▸ What the exercise asks
From the line containing "orthorhombic Pd2B(101)/B1 MgO(100)" down to the line containing "(01-12) slab, from" in the records below, reproduce every line exactly, ends included, and omit all others.

▸ Dataset entries
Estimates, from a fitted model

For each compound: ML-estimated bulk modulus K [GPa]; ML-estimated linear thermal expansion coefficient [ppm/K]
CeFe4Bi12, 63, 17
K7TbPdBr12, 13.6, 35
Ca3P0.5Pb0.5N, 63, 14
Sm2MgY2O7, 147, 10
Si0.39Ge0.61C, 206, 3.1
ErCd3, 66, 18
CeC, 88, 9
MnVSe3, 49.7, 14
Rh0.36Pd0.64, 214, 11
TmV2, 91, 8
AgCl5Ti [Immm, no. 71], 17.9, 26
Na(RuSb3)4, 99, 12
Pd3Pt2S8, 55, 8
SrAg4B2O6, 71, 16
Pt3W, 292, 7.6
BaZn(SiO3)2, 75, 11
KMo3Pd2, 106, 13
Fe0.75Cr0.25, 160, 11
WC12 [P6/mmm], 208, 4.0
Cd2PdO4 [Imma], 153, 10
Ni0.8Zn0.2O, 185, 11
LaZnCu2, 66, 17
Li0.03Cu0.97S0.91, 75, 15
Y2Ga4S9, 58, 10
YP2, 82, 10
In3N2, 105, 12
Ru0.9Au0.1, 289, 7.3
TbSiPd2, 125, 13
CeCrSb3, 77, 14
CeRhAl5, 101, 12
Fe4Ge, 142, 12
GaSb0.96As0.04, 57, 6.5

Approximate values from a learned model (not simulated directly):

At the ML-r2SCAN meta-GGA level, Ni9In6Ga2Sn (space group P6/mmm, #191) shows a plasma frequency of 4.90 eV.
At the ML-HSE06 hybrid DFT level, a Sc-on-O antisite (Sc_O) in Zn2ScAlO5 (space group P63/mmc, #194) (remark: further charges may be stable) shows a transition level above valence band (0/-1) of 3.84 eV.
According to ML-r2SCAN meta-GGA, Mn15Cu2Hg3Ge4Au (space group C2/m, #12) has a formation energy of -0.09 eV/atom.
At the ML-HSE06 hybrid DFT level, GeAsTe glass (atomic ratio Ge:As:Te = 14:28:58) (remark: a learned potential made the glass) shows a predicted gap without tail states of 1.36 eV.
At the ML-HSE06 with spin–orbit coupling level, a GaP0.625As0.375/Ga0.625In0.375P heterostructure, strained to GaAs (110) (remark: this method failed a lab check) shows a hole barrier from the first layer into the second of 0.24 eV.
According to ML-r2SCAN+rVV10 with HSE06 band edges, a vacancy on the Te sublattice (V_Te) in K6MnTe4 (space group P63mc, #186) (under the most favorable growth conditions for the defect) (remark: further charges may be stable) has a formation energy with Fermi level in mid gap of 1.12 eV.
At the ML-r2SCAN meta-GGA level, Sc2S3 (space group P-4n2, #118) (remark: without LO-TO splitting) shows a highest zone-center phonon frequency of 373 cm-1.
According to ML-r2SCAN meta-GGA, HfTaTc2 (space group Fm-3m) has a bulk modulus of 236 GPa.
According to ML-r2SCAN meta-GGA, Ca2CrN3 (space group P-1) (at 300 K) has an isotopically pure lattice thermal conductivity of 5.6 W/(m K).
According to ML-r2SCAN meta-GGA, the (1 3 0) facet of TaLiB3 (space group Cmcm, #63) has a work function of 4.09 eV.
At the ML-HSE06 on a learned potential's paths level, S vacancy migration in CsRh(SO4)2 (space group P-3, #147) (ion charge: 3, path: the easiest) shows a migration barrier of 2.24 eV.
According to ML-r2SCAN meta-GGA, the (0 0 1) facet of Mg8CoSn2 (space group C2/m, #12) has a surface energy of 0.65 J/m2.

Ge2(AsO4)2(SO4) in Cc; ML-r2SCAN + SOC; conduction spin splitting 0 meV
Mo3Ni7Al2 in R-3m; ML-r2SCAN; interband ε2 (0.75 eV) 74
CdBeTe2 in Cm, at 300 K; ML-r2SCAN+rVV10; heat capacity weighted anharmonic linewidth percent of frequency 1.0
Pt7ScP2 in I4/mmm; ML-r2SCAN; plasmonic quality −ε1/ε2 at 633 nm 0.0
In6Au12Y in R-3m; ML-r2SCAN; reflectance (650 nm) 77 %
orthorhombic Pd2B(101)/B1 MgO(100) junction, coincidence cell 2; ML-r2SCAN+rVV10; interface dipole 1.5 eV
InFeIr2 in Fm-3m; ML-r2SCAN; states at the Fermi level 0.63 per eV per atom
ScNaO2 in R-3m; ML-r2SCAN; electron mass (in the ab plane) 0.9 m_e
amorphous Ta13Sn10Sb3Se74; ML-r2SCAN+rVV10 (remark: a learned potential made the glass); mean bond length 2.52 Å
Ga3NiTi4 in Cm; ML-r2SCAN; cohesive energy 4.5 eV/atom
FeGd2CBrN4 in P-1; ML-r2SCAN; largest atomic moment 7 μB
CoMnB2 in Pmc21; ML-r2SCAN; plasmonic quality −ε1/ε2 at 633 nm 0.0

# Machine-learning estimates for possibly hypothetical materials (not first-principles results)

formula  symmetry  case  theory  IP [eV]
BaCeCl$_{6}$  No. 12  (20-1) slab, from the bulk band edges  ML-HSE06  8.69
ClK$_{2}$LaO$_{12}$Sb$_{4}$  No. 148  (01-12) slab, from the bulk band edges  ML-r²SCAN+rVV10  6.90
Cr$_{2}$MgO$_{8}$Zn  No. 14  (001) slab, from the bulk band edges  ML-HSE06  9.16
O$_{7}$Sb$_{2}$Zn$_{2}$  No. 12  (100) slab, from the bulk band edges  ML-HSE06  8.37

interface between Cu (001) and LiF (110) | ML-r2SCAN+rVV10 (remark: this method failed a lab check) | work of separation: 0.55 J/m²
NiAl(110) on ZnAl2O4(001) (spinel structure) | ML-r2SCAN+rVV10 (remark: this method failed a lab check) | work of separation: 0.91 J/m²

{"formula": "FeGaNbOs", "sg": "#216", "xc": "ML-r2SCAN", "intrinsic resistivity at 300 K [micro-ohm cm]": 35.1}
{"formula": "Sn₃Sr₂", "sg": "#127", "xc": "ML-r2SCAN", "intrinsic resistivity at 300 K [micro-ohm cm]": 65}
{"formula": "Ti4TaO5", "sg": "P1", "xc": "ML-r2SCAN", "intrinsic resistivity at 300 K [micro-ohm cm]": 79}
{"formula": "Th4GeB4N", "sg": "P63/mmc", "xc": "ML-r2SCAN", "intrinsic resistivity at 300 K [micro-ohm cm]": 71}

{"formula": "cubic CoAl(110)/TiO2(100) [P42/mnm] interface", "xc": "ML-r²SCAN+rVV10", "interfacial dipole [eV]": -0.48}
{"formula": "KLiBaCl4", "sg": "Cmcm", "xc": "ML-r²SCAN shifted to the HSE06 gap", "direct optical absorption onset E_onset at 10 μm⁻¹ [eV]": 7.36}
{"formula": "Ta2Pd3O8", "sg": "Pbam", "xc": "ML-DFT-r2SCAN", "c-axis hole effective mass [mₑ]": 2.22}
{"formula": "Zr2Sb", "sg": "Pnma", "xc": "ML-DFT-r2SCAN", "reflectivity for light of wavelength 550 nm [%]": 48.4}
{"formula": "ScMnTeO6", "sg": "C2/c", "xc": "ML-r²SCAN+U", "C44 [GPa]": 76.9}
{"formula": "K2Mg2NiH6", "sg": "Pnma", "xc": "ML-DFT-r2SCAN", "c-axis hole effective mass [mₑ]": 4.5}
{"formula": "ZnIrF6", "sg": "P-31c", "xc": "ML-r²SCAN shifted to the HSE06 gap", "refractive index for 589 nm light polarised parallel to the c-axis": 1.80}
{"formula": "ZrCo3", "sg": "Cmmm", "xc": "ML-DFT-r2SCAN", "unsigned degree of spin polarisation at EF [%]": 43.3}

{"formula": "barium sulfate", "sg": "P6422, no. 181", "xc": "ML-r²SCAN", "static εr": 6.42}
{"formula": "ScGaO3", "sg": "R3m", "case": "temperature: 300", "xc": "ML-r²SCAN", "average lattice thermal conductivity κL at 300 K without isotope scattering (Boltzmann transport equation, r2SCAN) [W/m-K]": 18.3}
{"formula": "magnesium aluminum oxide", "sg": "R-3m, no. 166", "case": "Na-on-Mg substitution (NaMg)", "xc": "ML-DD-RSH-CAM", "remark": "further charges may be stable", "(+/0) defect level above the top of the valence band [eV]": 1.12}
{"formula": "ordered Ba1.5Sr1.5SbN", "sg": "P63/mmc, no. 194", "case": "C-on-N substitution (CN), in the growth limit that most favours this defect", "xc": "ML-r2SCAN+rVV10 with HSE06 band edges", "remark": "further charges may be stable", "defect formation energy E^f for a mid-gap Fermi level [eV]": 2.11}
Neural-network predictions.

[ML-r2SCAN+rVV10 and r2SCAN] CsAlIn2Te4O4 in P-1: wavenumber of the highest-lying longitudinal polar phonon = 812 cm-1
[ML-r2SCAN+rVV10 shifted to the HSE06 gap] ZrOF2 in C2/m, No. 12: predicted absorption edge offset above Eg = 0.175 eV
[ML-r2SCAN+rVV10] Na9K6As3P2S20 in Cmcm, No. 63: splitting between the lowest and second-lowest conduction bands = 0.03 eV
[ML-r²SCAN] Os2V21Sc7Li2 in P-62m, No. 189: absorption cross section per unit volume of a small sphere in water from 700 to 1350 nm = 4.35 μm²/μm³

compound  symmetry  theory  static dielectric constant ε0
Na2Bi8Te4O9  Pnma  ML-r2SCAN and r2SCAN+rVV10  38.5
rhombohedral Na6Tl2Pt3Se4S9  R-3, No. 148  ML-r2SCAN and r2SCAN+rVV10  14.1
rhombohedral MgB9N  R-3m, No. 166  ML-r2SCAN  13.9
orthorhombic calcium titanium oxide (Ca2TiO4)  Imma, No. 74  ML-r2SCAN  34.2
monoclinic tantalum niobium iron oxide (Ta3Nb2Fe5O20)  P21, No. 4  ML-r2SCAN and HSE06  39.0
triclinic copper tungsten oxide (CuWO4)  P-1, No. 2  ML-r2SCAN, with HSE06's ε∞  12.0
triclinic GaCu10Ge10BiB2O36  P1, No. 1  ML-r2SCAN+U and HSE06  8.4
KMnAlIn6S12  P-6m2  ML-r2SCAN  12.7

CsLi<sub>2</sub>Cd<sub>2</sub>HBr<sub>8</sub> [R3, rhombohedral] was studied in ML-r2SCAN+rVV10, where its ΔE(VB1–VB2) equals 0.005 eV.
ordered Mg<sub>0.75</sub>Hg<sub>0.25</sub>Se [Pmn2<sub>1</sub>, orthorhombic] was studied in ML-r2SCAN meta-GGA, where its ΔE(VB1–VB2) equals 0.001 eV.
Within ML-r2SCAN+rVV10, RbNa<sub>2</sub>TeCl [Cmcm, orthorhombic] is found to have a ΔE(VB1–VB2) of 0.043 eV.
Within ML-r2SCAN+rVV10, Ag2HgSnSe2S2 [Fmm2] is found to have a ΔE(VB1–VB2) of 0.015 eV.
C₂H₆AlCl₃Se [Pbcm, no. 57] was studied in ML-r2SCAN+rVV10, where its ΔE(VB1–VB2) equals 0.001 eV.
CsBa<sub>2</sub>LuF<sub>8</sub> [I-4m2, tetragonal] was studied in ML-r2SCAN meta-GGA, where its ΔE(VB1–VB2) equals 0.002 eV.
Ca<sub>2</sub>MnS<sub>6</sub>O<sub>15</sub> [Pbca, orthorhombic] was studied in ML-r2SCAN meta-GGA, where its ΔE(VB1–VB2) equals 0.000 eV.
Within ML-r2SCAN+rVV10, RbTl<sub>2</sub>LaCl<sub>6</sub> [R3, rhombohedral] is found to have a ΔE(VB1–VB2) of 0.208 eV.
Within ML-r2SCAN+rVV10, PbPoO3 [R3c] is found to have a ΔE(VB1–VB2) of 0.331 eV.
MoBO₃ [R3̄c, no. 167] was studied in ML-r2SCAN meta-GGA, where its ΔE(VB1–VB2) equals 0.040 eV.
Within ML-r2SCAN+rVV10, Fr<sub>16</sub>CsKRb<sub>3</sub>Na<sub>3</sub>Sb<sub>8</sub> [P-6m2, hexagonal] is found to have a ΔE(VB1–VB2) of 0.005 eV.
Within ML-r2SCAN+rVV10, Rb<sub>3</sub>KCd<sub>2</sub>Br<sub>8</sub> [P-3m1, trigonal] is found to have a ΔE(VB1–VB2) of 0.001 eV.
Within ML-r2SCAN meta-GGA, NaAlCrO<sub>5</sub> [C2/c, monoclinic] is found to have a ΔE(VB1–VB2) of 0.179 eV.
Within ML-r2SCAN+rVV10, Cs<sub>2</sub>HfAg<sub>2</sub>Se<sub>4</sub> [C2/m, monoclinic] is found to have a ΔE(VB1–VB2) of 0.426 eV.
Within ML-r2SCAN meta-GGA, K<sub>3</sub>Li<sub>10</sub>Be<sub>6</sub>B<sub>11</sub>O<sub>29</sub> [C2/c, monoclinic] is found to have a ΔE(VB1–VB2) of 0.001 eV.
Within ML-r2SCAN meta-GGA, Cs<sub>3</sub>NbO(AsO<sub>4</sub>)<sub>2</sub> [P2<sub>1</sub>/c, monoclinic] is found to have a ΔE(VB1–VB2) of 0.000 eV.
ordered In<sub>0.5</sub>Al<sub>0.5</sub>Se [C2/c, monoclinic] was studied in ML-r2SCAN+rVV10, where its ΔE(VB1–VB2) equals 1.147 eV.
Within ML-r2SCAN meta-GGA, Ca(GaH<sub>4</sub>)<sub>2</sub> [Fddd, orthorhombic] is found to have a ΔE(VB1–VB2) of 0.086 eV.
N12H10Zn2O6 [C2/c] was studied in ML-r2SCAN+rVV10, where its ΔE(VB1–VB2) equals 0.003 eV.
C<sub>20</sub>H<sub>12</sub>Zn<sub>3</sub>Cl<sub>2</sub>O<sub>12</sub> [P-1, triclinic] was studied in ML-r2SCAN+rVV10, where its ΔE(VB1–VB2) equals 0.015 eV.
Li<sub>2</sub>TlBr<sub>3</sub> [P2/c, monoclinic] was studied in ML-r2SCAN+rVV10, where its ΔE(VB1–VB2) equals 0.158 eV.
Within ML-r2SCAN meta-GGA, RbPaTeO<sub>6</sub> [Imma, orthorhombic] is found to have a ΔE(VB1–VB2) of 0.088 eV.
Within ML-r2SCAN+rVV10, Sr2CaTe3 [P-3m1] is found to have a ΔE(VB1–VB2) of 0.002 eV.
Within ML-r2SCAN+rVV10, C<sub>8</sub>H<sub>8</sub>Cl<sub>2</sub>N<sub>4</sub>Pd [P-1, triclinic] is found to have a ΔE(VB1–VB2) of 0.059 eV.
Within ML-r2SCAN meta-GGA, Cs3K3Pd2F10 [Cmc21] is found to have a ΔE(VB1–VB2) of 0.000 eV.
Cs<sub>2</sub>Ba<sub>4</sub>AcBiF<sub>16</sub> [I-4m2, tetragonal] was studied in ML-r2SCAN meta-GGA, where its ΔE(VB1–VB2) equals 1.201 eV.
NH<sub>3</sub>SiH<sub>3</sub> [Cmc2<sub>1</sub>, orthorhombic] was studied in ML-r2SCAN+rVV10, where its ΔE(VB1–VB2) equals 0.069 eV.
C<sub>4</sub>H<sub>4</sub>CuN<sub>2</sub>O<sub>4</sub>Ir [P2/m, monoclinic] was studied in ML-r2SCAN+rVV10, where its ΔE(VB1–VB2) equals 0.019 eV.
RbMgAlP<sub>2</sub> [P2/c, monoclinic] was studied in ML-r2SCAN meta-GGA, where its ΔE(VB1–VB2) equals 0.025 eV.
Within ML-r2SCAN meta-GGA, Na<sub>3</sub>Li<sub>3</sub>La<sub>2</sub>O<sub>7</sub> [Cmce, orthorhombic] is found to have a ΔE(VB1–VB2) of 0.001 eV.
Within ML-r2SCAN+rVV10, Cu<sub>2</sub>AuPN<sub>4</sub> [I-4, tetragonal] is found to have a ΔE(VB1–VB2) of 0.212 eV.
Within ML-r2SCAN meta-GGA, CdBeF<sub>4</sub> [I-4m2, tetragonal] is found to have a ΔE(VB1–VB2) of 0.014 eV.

▸ Exercise answer
orthorhombic Pd2B(101)/B1 MgO(100) junction, coincidence cell 2; ML-r2SCAN+rVV10; interface dipole 1.5 eV
InFeIr2 in Fm-3m; ML-r2SCAN; states at the Fermi level 0.63 per eV per atom
ScNaO2 in R-3m; ML-r2SCAN; electron mass (in the ab plane) 0.9 m_e
amorphous Ta13Sn10Sb3Se74; ML-r2SCAN+rVV10 (remark: a learned potential made the glass); mean bond length 2.52 Å
Ga3NiTi4 in Cm; ML-r2SCAN; cohesive energy 4.5 eV/atom
FeGd2CBrN4 in P-1; ML-r2SCAN; largest atomic moment 7 μB
CoMnB2 in Pmc21; ML-r2SCAN; plasmonic quality −ε1/ε2 at 633 nm 0.0

# Machine-learning estimates for possibly hypothetical materials (not first-principles results)

formula  symmetry  case  theory  IP [eV]
BaCeCl$_{6}$  No. 12  (20-1) slab, from the bulk band edges  ML-HSE06  8.69
ClK$_{2}$LaO$_{12}$Sb$_{4}$  No. 148  (01-12) slab, from the bulk band edges  ML-r²SCAN+rVV10  6.90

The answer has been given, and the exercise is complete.